Work to be completed
Find and copy each line of the records where the string "zinc" shows up.
******************************
Tl₂SiTe₃ (#9), N_Te
functional: ML-HSE06
remark: further charges may be stable
transition level above valence band (0/-1): 0.05 eV

zinc metavanadate (#15), v_O
functional: ML-r2SCAN with HSE06 band edges
remark: further charges may be stable
transition level above valence band (0/-1): 3.47 eV

CaSnAs2 (Pbca), interstitial Sn
functional: ML-r2SCAN with HSE06 band edges
remark: further charges may be stable
transition level above valence band (0/-1): 0.82 eV

phenakite-type FLiBe, Li_F
functional: ML-DD-RSH-CAM
remark: further charges may be stable
transition level above valence band (0/-1): 9.34 eV

InGa₇P₈ (#216), P_In
functional: ML-HSE06
remark: further charges may be stable
transition level above valence band (0/-1): 1.94 eV

NaAsF6 (R-3), Sn on As's site
functional: ML-r2SCAN with HSE06 band edges
remark: further charges may be stable
transition level above valence band (0/-1): 3.60 eV

Mg₅BaAs₄ (#164), K_Ba
functional: ML-HSE06
remark: further charges may be stable
transition level above valence band (0/-1): 0.00 eV

CaZrO3 (Pnma), Al on Zr's site
functional: ML-r2SCAN with HSE06 band edges
remark: further charges may be stable
transition level above valence band (0/-1): 1.20 eV

Ir₂GaPrS₆ (#11), Mn_Ir
functional: ML-r2SCAN with HSE06 band edges
remark: further charges may be stable; 4f levels left out
transition level above valence band (0/-1): 0.71 eV

Cs₂ThB₂O₆ (#166), Eu_Cs
functional: ML-r2SCAN with HSE06 band edges
remark: further charges may be stable
transition level above valence band (0/-1): 5.30 eV

NbZrO₃N (#64), V_O
functional: ML-DD-RSH-CAM
remark: further charges may be stable
transition level above valence band (0/-1): 3.35 eV

Mo2SeS3 (P3m1), Ho on Mo's site
functional: ML-HSE06
remark: further charges may be stable; 4f levels left out
transition level above valence band (0/-1): 0.16 eV

CuIn3P2Te2 (P-4m2), N on P's site
functional: ML-r2SCAN+rVV10 with HSE06 band edges
remark: further charges may be stable
transition level above valence band (0/-1): 0.74 eV

wolframite-type zinc tungstate, Cl_O
functional: ML-r2SCAN with HSE06 band edges
remark: further charges may be stable
transition level above valence band (0/-1): 3.93 eV

CdCu₂GeTeSe₃ (#8), S_Te
functional: ML-r2SCAN+rVV10 with HSE06 band edges
remark: further charges may be stable
transition level above valence band (0/-1): 1.19 eV

Ti₃Zn₂O₈ (#31), Al_Ti
functional: ML-HSE06
remark: further charges may be stable
transition level above valence band (0/-1): 0.72 eV

Be₂GaO₅B (#74), Mg_Ga
functional: ML-DD-RSH-CAM
remark: further charges may be stable
transition level above valence band (0/-1): 2.19 eV

ZnSiAsP (#24), Rh_Zn
functional: ML-r2SCAN with HSE06 band edges
remark: further charges may be stable
transition level above valence band (0/-1): 1.15 eV

Sr₃BO₃P (#194), C_P
functional: ML-r2SCAN with HSE06 band edges
remark: further charges may be stable
transition level above valence band (0/-1): 1.80 eV

CdBeSi₂P₄ (#121), C_P
functional: ML-HSE06
remark: further charges may be stable
transition level above valence band (0/-1): 0.04 eV

Cu₄Zn₂Si₃GeTe₇Se₄ (#2), V_Cu
functional: ML-r2SCAN with HSE06 band edges
remark: further charges may be stable
transition level above valence band (0/-1): 0.05 eV

GaN (P63mc), Be on Ga's site
functional: ML-HSE06
remark: further charges may be stable
transition level above valence band (0/-1): 0.30 eV

Zn2GaPN4 (I-4), Fe on Zn's site
functional: ML-r2SCAN with HSE06 band edges
remark: further charges may be stable
transition level above valence band (0/-1): 3.85 eV

Cd₄MgTe₅ (#160), Li_Mg
functional: ML-r2SCAN+rVV10 with HSE06 band edges
remark: further charges may be stable
transition level above valence band (0/-1): 0.08 eV

Fe₂GaInAl₂Sb₃As₃ (#12), Sb_In
functional: ML-r2SCAN with HSE06 band edges
remark: further charges may be stable
transition level above valence band (0/-1): 0.86 eV

HfInCsF₆ (#149), V_F
functional: ML-HSE06
remark: further charges may be stable
transition level above valence band (0/-1): 3.83 eV

TiO2 (Cc), Ga on Ti's site
functional: ML-r2SCAN with HSE06 band edges
remark: further charges may be stable
transition level above valence band (0/-1): 0.87 eV

alumina (#12), Be_Al
functional: ML-HSE06
remark: further charges may be stable
transition level above valence band (0/-1): 1.00 eV

RaFr₂P₂O₆ (#166), Fe_Ra
functional: ML-r2SCAN with HSE06 band edges
remark: further charges may be stable
transition level above valence band (0/-1): 4.38 eV

AgCu₄Cs₆F₁₆ (#5), V_Cs
functional: ML-r2SCAN with HSE06 band edges
remark: further charges may be stable
transition level above valence band (0/-1): 1.05 eV

MoNiCuZn₄O₉ (#4), V_Cu
functional: ML-r2SCAN with HSE06 band edges
remark: further charges may be stable
transition level above valence band (0/-1): 1.32 eV

brownmillerite GaScSr₂O₅, P_O
functional: ML-DD-RSH-CAM
remark: further charges may be stable
transition level above valence band (0/-1): 3.23 eV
# Predictions of a model fitted to DFT for real and hypothetical materials (not simulated directly)

[ML-r2SCAN+rVV10] ML GaS contacted by VSe2: work per unit area to rigidly separate the interface = 0.26 J m-2
[ML-r2SCAN+rVV10] ML PdS2 contacted by Re (0001): work per unit area to rigidly separate the interface = 3.47 J m-2
[ML-r2SCAN+rVV10] ML WSSe (S side down) contacted by NbSe2: work per unit area to rigidly separate the interface = 0.30 J m-2
[ML-r2SCAN+rVV10] monolayer Sb2Te3 on CoSi2(111): work per unit area to rigidly separate the interface = 0.66 J m-2
[ML-r2SCAN+rVV10] ML WSi2N4 contacted by Pb (110): work per unit area to rigidly separate the interface = 0.29 J m-2
[ML-r2SCAN+rVV10] ML phosphorene contacted by As (01-12): work per unit area to rigidly separate the interface = 0.39 J m-2
[ML-r2SCAN+rVV10] ML GaSe contacted by TiSe2: work per unit area to rigidly separate the interface = 0.25 J m-2
[ML-r2SCAN+rVV10] ML ZrNCl contacted by Zn (0001): work per unit area to rigidly separate the interface = 0.31 J m-2
[ML-r2SCAN+rVV10] monolayer PbI2 on Rh(100): work per unit area to rigidly separate the interface = 1.95 J m-2
[ML-r2SCAN+rVV10] monolayer MoSi2N4 on V(110): work per unit area to rigidly separate the interface = 1.10 J m-2
[ML-r2SCAN+rVV10] ML MoTe2 contacted by IrO2 (110): work per unit area to rigidly separate the interface = 0.55 J m-2
[ML-r2SCAN+rVV10] monolayer ZrSe3 on NiSi2(111): work per unit area to rigidly separate the interface = 0.99 J m-2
1. amorphous Ga23Ta16Se61: ML-r2SCAN+rVV10 (remark: a learned potential made the glass) modulus of elasticity 38 GPa
2. amorphous As27Sb12Se61: ML-r2SCAN+rVV10 (remark: a learned potential made the glass) modulus of elasticity 16 GPa
3. amorphous W45Zn30Sn25 oxide: ML-r2SCAN+rVV10 (remark: a learned potential made the glass) modulus of elasticity 63 GPa
4. a-Te$_{0.67}$Ge$_{0.26}$P$_{0.07}$: ML-r2SCAN+rVV10 (remark: a learned potential made the glass) modulus of elasticity 21 GPa
5. a-Sb$_{0.42}$As$_{0.28}$S$_{0.16}$Te$_{0.14}$: ML-r2SCAN+rVV10 (remark: a learned potential made the glass) modulus of elasticity 27 GPa
6. a-Al$_{0.67}$La$_{0.22}$Mg$_{0.11}$O$_{1.45}$: ML-r2SCAN+rVV10 (remark: a learned potential made the glass) modulus of elasticity 114 GPa
7. W$_{0.53}$B$_{0.33}$Nb$_{0.14}$ metallic glass: ML-DFT (r2SCAN) (remark: a learned potential made the glass; the modulus is about 15% above a fully relaxed glass's) modulus of elasticity 280 GPa
8. a-InGaSnO$_x$ (In:Ga:Sn = 43:30:27): ML-r2SCAN+rVV10 (remark: a learned potential made the glass) modulus of elasticity 117 GPa
9. a-Ta$_{0.7}$Hf$_{0.16}$Ba$_{0.14}$O$_{2.21}$: ML-r2SCAN+rVV10 (remark: a learned potential made the glass) modulus of elasticity 87 GPa
10. a-Ta$_{0.54}$Zn$_{0.46}$O$_{1.81}$: ML-r2SCAN+rVV10 (remark: a learned potential made the glass) modulus of elasticity 93 GPa
11. a-BCH (atomic ratio B:C:H = 5:85:10, density 2.377 g/cm³): ML-r2SCAN+rVV10 (remark: a learned potential made the glass) modulus of elasticity 316 GPa
12. a-Se$_{0.48}$Sb$_{0.32}$As$_{0.12}$Ge$_{0.08}$: ML-r2SCAN+rVV10 (remark: a learned potential made the glass) modulus of elasticity 21 GPa
13. amorphous Sn61W23Mg16 oxide: ML-r2SCAN+rVV10 (remark: a learned potential made the glass) modulus of elasticity 101 GPa
14. a-Si-C (28 at.% C, balance Si, density 2.414 g/cm³): ML-r2SCAN+rVV10 (remark: a learned potential made the glass) modulus of elasticity 151 GPa
15. a-S$_{0.42}$As$_{0.3}$Si$_{0.28}$: ML-r2SCAN+rVV10 (remark: a learned potential made the glass) modulus of elasticity 19 GPa
16. amorphous Zr94H6 at 2.639 g/cm³: ML-r2SCAN+rVV10 (remark: a learned potential made the glass) modulus of elasticity 86 GPa
17. amorphous Sr53Zn47 oxide: ML-r2SCAN+rVV10 (remark: a learned potential made the glass) modulus of elasticity 61 GPa
18. a-Te$_{0.43}$Ge$_{0.4}$Sb$_{0.17}$: ML-r2SCAN+rVV10 (remark: a learned potential made the glass) modulus of elasticity 30 GPa
19. amorphous aluminum germanium silicon oxynitride (Al$_{0.56}$Ge$_{0.4}$Si$_{0.04}$O$_{1.188}$N$_{0.355}$): ML-r2SCAN+rVV10 (remark: a learned potential made the glass) modulus of elasticity 136 GPa
20. a-Si$_{0.77}$Ta$_{0.23}$O$_x$: ML-r2SCAN+rVV10 (remark: a learned potential made the glass) modulus of elasticity 67 GPa
21. amorphous Ni63P23N14: ML-DFT (r2SCAN) (remark: a learned potential made the glass; the modulus is about 15% above a fully relaxed glass's) modulus of elasticity 124 GPa
22. a-Zn$_{0.9}$Al$_{0.1}$O$_x$: ML-r2SCAN+rVV10 (remark: a learned potential made the glass) modulus of elasticity 90 GPa
23. a-Sb$_{0.55}$Se$_{0.32}$Sn$_{0.13}$: ML-r2SCAN+rVV10 (remark: a learned potential made the glass) modulus of elasticity 29 GPa
24. amorphous Hf68C21Al11 oxynitride with 19% N: ML-r2SCAN+rVV10 (remark: a learned potential made the glass) modulus of elasticity 143 GPa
******************************
Exercise output
zinc metavanadate (#15), v_O
wolframite-type zinc tungstate, Cl_O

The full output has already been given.